WHAT IS NEEDED: Set down the entries once more, exactly as they are written.

RECORDS FOR THIS TASK:

First-principles data

transition-state theory on optB88-vdW//r2SCAN+rVV10 (no better than guessing on published processes) run on bare Ru(0001) surface versus a methylated amorphous SiO2 surface used to model SiOCH, with 2.8 Si-CH3 and 1.4 OH per nm², initial uptake of tricarbonyl(trimethylenemethane)ruthenium after the inhibitor benzaldehyde (100 Pa; a layer with a one-molecule gap in each cell wherever it stays), precursor gas at 10 Pa (remark: r2SCAN+rVV10 missed its lab check on sticking probabilities; first steps on ideal surfaces, not a film's selectivity; one patch of a glass that a learned potential made; the slab may have a lower form; this approach missed its lab check on selectivity; uptake on Ru(0001) may be too high; uptake on SiOCH is rough) finished: log10 of the uptake rate ratio of Ru(0001) to SiOCH at 150 °C = 5.0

DFT results

| compound | symmetry | case | functional | formation energy [eV] |
|---|---|---|---|---|
| Cu₆Pt | I4/mmm | neutral Pt vacancy (V_Pt), 35-atom cell, Pt-rich | r2SCAN meta-GGA | 1.58 |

According to ωB97M-V/C-PCM//B3LYP-D4, the aqueous cleavage of the Si-O bond of Si((CH2)3NH2)(OH)2-OSiH3 (a cluster model of a low-k film or a silane's monolayer) by OH⁻ (3 added explicit waters, c(etchant) = 1 mol/L, along the associative path) (remark: this method missed its lab check) has a G(reactant complex) − G(separated reactants) at 25 °C of -7.3 kJ mol⁻¹, a first transition-state free energy referenced to the reactants at infinite separation (silicon–oxygen bond formation, 25 °C) of 49.3 kJ mol⁻¹, a G$_{rel}$ of the intermediate (adduct, 25 °C, separated reactants as reference) of 27.8 kJ mol⁻¹, a Gibbs free energy of TS2 (Si–O bond cleavage) relative to the separated reactants at 25 °C of 45.4 kJ mol⁻¹ and a relative Gibbs energy of the post-reaction complex (25 °C, separated reactants as zero) of -6.4 kJ mol⁻¹.
According to CCSD(T)//PBE0-D3(BJ), the gas-phase reaction SiMe3(NHEt) → SiHMe3 + HN=CHMe (remark: not checked against measurements) has a one-step enthalpic barrier at 298 K of 330.0 kJ mol⁻¹.
At the PBE0-D3(BJ)//ωB97X-D3(BJ) level, dissociative electron attachment to gas-phase InH$_{3}$(CO) producing InH$_{3}$⁻ and CO (remark: not checked against measurements) shows a thermodynamic energy threshold E$_{thr}$ at 0 K of -0.33 eV.
According to GGA-PBEsol, rutile-phase TiO$_{2}$ containing 1 Ga in place of Ti and 1 Cl in place of O per 8 formula units (most stable arrangement identified, unstressed, Cm (No. 8), ideal rutile frame with a ≤ b, mechanically clamped monodomain at 0 K) (remark: the same calculation in r2SCAN+rVV10 missed its lab check; the cell is polar, so this may be a frozen ferroelectric's response; undoped rutile TiO2 comes out much too soft) has a dielectric constant along b between fields of ±1 MV/cm of 71.9, an induced polarisation along the b axis at 1 MV/cm, in the stiffer sense of 5.99 μC/cm², a charged energy density for a b-axis field of 1 MV/cm with the dielectrically stiffer polarity of 2.72 J/cm³, a b-axis polarisation at 1 MV/cm relative to zero field (softer sense) of 6.56 μC/cm² and a volumetric capacitive energy density at 1 MV cm⁻¹ along b, for the field sign giving the larger induced polarization of 3.02 J/cm³.
At the transition-state theory on rev-vdW-DF2//r²SCAN+rVV10 (no better than guessing on published processes) level, the initial uptake of bis(ethylcyclopentadienyl)ruthenium after the inhibitor bis(dimethylamino)dimethylsilane (100 Pa; a layer with a one-molecule gap in each cell wherever it stays, which leaves SiOCH with none) on clean Cu(111) vs. SiOCH modelled as methylated a-SiO$_{2}$ with 2.8 Si-CH$_{3}$/nm² and 1.4 OH/nm² (precursor partial pressure 10 Pa) (remark: this method missed its lab check on sticking probabilities; first steps on ideal surfaces, not a film's selectivity; one patch of a glass that a learned potential made; the limits are for a further step that takes 1 s or no time; the slab may have a lower form; this approach missed its lab check on selectivity; uptake on Cu(111) may be too high; uptake on SiOCH may be too high) shows a lower estimate of log10 of the relative uptake rate, Cu(111) vs. SiOCH, at T = 150 °C of 12.1, a lower estimate of log10 of the relative uptake rate, Cu(111) vs. SiOCH, at T = 250 °C of 11.2, a lower estimate of log10 of the relative uptake rate, Cu(111) vs. SiOCH, at T = 350 °C of 8.9, an upper bound for the uptake rate on Cu(111) relative to that on SiOCH, as log10, at 150 °C of 17.2, an upper bound for the uptake rate on Cu(111) relative to that on SiOCH, as log10, at 250 °C of 13.0 and an upper bound for the uptake rate on Cu(111) relative to that on SiOCH, as log10, at 350 °C of 10.4.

First-principles data

At the r2SCAN + spin-orbit coupling level, LaPdSn in Pnma, no. 62 (r2SCAN structure, axes b < a < c) shows a mean Fermi velocity of 3.19 ×10⁵ m/s.
At the optB88-vdW//r2SCAN+rVV10 level, the reaction Mo(CO)6 → Mo(CO)6* (between the inhibitors) at a full inhibitor layer of (dimethylamino)trimethylsilane (bound by SiMe3(NMe2) → SiC5H14N* + ½ H2; 2.0 per nm²) on pristine Mo(110) (1.54 nm² cell) (remark: not checked against measurements; the inhibitors move aside, over an unknown barrier; the top may be a constrained point on the way into the layer) shows a transition-state energy (relative to the separated reactants) of 0.40 eV.
According to DFT (r2SCAN), polar orthorhombic (Pca21) HfO2 with Sr on 3.12% of the cation sites and compensating vacancies on 1.56% of the O sites ((111) film at -3% biaxial strain, one quasi-random Hf31SrO63 cell, single domain, axis 1 the long one and 3 along the polarization as counted from fluorite) (remark: not checked against measurements) has a piezoelectric constant d33,f of a clamped film (along its normal) of -4.69 pm/V.
At the DFT (r2SCAN) level, the N-Ga pair (N_O–Ga_Zn) in GaInO₄Zn in P2/m, no. 10 (Ga and Zn ordered in rows, charge 0, on the O site with 2 Ga at 1.89 to 1.90 Å and 2 Zn at 1.99 to 2.34 Å) (remark: such values missed their lab check) shows an initial-state O 1s binding-energy shift from the perfect crystal (one atom 4.0 Å from the defect's centre) of -0.01 eV and an initial-state O 1s binding-energy shift from the perfect crystal (mean over 2 atoms 4.5 Å from the defect's centre) of -0.10 eV.
According to r2SCAN with HSE06 band edges + a polaron self-interaction correction, interstitial Si in rutile O₂Ti (in the growth that favours it most, with chemical potentials relative to the elements of -1.65 eV for Si) (remark: a lower state may be missing; not checked against measurements) has a formation energy with Fermi level at valence band top (charge +3) of -7.68 eV.
At the r2SCAN+rVV10//rev-vdW-DF2 level, the formation of CH₃* and an adsorbed nitrogen atom from CH₃N* on silicon-terminated C49-type TiSi₂(021) (Miller indices for a < c < b) (remark: the same calculation in rev-vdW-DF2 missed its lab check) shows an activation barrier from the adsorbed reactant of 1.89 eV.
At the RPBE-D3//r2SCAN+rVV10 level, tBuNH2 adsorbed on β-Si3N4(0001) with 6.0 NH2 and 6.0 NH per nm² (coverage 0.67 per nm², intact) (remark: not checked against measurements) shows an adsorption energy (negative if bound) of -0.53 eV.
According to ωB97X-D3(BJ), gaseous RuH2(CO) (name: carbonyldihydridoruthenium) has a Ru-H distance (center to ligand) of 1.547 Å, a Ru-C distance of 1.774 Å, a C-Ru-H angle of 85 degrees and a H-Ru-H angle of 89 degrees.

RESPONSE TO THIS TASK:
First-principles data

transition-state theory on optB88-vdW//r2SCAN+rVV10 (no better than guessing on published processes) run on bare Ru(0001) surface versus a methylated amorphous SiO2 surface used to model SiOCH, with 2.8 Si-CH3 and 1.4 OH per nm², initial uptake of tricarbonyl(trimethylenemethane)ruthenium after the inhibitor benzaldehyde (100 Pa; a layer with a one-molecule gap in each cell wherever it stays), precursor gas at 10 Pa (remark: r2SCAN+rVV10 missed its lab check on sticking probabilities; first steps on ideal surfaces, not a film's selectivity; one patch of a glass that a learned potential made; the slab may have a lower form; this approach missed its lab check on selectivity; uptake on Ru(0001) may be too high; uptake on SiOCH is rough) finished: log10 of the uptake rate ratio of Ru(0001) to SiOCH at 150 °C = 5.0

DFT results

| compound | symmetry | case | functional | formation energy [eV] |
|---|---|---|---|---|
| Cu₆Pt | I4/mmm | neutral Pt vacancy (V_Pt), 35-atom cell, Pt-rich | r2SCAN meta-GGA | 1.58 |

According to ωB97M-V/C-PCM//B3LYP-D4, the aqueous cleavage of the Si-O bond of Si((CH2)3NH2)(OH)2-OSiH3 (a cluster model of a low-k film or a silane's monolayer) by OH⁻ (3 added explicit waters, c(etchant) = 1 mol/L, along the associative path) (remark: this method missed its lab check) has a G(reactant complex) − G(separated reactants) at 25 °C of -7.3 kJ mol⁻¹, a first transition-state free energy referenced to the reactants at infinite separation (silicon–oxygen bond formation, 25 °C) of 49.3 kJ mol⁻¹, a G$_{rel}$ of the intermediate (adduct, 25 °C, separated reactants as reference) of 27.8 kJ mol⁻¹, a Gibbs free energy of TS2 (Si–O bond cleavage) relative to the separated reactants at 25 °C of 45.4 kJ mol⁻¹ and a relative Gibbs energy of the post-reaction complex (25 °C, separated reactants as zero) of -6.4 kJ mol⁻¹.
According to CCSD(T)//PBE0-D3(BJ), the gas-phase reaction SiMe3(NHEt) → SiHMe3 + HN=CHMe (remark: not checked against measurements) has a one-step enthalpic barrier at 298 K of 330.0 kJ mol⁻¹.
At the PBE0-D3(BJ)//ωB97X-D3(BJ) level, dissociative electron attachment to gas-phase InH$_{3}$(CO) producing InH$_{3}$⁻ and CO (remark: not checked against measurements) shows a thermodynamic energy threshold E$_{thr}$ at 0 K of -0.33 eV.
According to GGA-PBEsol, rutile-phase TiO$_{2}$ containing 1 Ga in place of Ti and 1 Cl in place of O per 8 formula units (most stable arrangement identified, unstressed, Cm (No. 8), ideal rutile frame with a ≤ b, mechanically clamped monodomain at 0 K) (remark: the same calculation in r2SCAN+rVV10 missed its lab check; the cell is polar, so this may be a frozen ferroelectric's response; undoped rutile TiO2 comes out much too soft) has a dielectric constant along b between fields of ±1 MV/cm of 71.9, an induced polarisation along the b axis at 1 MV/cm, in the stiffer sense of 5.99 μC/cm², a charged energy density for a b-axis field of 1 MV/cm with the dielectrically stiffer polarity of 2.72 J/cm³, a b-axis polarisation at 1 MV/cm relative to zero field (softer sense) of 6.56 μC/cm² and a volumetric capacitive energy density at 1 MV cm⁻¹ along b, for the field sign giving the larger induced polarization of 3.02 J/cm³.
At the transition-state theory on rev-vdW-DF2//r²SCAN+rVV10 (no better than guessing on published processes) level, the initial uptake of bis(ethylcyclopentadienyl)ruthenium after the inhibitor bis(dimethylamino)dimethylsilane (100 Pa; a layer with a one-molecule gap in each cell wherever it stays, which leaves SiOCH with none) on clean Cu(111) vs. SiOCH modelled as methylated a-SiO$_{2}$ with 2.8 Si-CH$_{3}$/nm² and 1.4 OH/nm² (precursor partial pressure 10 Pa) (remark: this method missed its lab check on sticking probabilities; first steps on ideal surfaces, not a film's selectivity; one patch of a glass that a learned potential made; the limits are for a further step that takes 1 s or no time; the slab may have a lower form; this approach missed its lab check on selectivity; uptake on Cu(111) may be too high; uptake on SiOCH may be too high) shows a lower estimate of log10 of the relative uptake rate, Cu(111) vs. SiOCH, at T = 150 °C of 12.1, a lower estimate of log10 of the relative uptake rate, Cu(111) vs. SiOCH, at T = 250 °C of 11.2, a lower estimate of log10 of the relative uptake rate, Cu(111) vs. SiOCH, at T = 350 °C of 8.9, an upper bound for the uptake rate on Cu(111) relative to that on SiOCH, as log10, at 150 °C of 17.2, an upper bound for the uptake rate on Cu(111) relative to that on SiOCH, as log10, at 250 °C of 13.0 and an upper bound for the uptake rate on Cu(111) relative to that on SiOCH, as log10, at 350 °C of 10.4.

First-principles data

At the r2SCAN + spin-orbit coupling level, LaPdSn in Pnma, no. 62 (r2SCAN structure, axes b < a < c) shows a mean Fermi velocity of 3.19 ×10⁵ m/s.
At the optB88-vdW//r2SCAN+rVV10 level, the reaction Mo(CO)6 → Mo(CO)6* (between the inhibitors) at a full inhibitor layer of (dimethylamino)trimethylsilane (bound by SiMe3(NMe2) → SiC5H14N* + ½ H2; 2.0 per nm²) on pristine Mo(110) (1.54 nm² cell) (remark: not checked against measurements; the inhibitors move aside, over an unknown barrier; the top may be a constrained point on the way into the layer) shows a transition-state energy (relative to the separated reactants) of 0.40 eV.
According to DFT (r2SCAN), polar orthorhombic (Pca21) HfO2 with Sr on 3.12% of the cation sites and compensating vacancies on 1.56% of the O sites ((111) film at -3% biaxial strain, one quasi-random Hf31SrO63 cell, single domain, axis 1 the long one and 3 along the polarization as counted from fluorite) (remark: not checked against measurements) has a piezoelectric constant d33,f of a clamped film (along its normal) of -4.69 pm/V.
At the DFT (r2SCAN) level, the N-Ga pair (N_O–Ga_Zn) in GaInO₄Zn in P2/m, no. 10 (Ga and Zn ordered in rows, charge 0, on the O site with 2 Ga at 1.89 to 1.90 Å and 2 Zn at 1.99 to 2.34 Å) (remark: such values missed their lab check) shows an initial-state O 1s binding-energy shift from the perfect crystal (one atom 4.0 Å from the defect's centre) of -0.01 eV and an initial-state O 1s binding-energy shift from the perfect crystal (mean over 2 atoms 4.5 Å from the defect's centre) of -0.10 eV.
According to r2SCAN with HSE06 band edges + a polaron self-interaction correction, interstitial Si in rutile O₂Ti (in the growth that favours it most, with chemical potentials relative to the elements of -1.65 eV for Si) (remark: a lower state may be missing; not checked against measurements) has a formation energy with Fermi level at valence band top (charge +3) of -7.68 eV.
At the r2SCAN+rVV10//rev-vdW-DF2 level, the formation of CH₃* and an adsorbed nitrogen atom from CH₃N* on silicon-terminated C49-type TiSi₂(021) (Miller indices for a < c < b) (remark: the same calculation in rev-vdW-DF2 missed its lab check) shows an activation barrier from the adsorbed reactant of 1.89 eV.
At the RPBE-D3//r2SCAN+rVV10 level, tBuNH2 adsorbed on β-Si3N4(0001) with 6.0 NH2 and 6.0 NH per nm² (coverage 0.67 per nm², intact) (remark: not checked against measurements) shows an adsorption energy (negative if bound) of -0.53 eV.
According to ωB97X-D3(BJ), gaseous RuH2(CO) (name: carbonyldihydridoruthenium) has a Ru-H distance (center to ligand) of 1.547 Å, a Ru-C distance of 1.774 Å, a C-Ru-H angle of 85 degrees and a H-Ru-H angle of 89 degrees.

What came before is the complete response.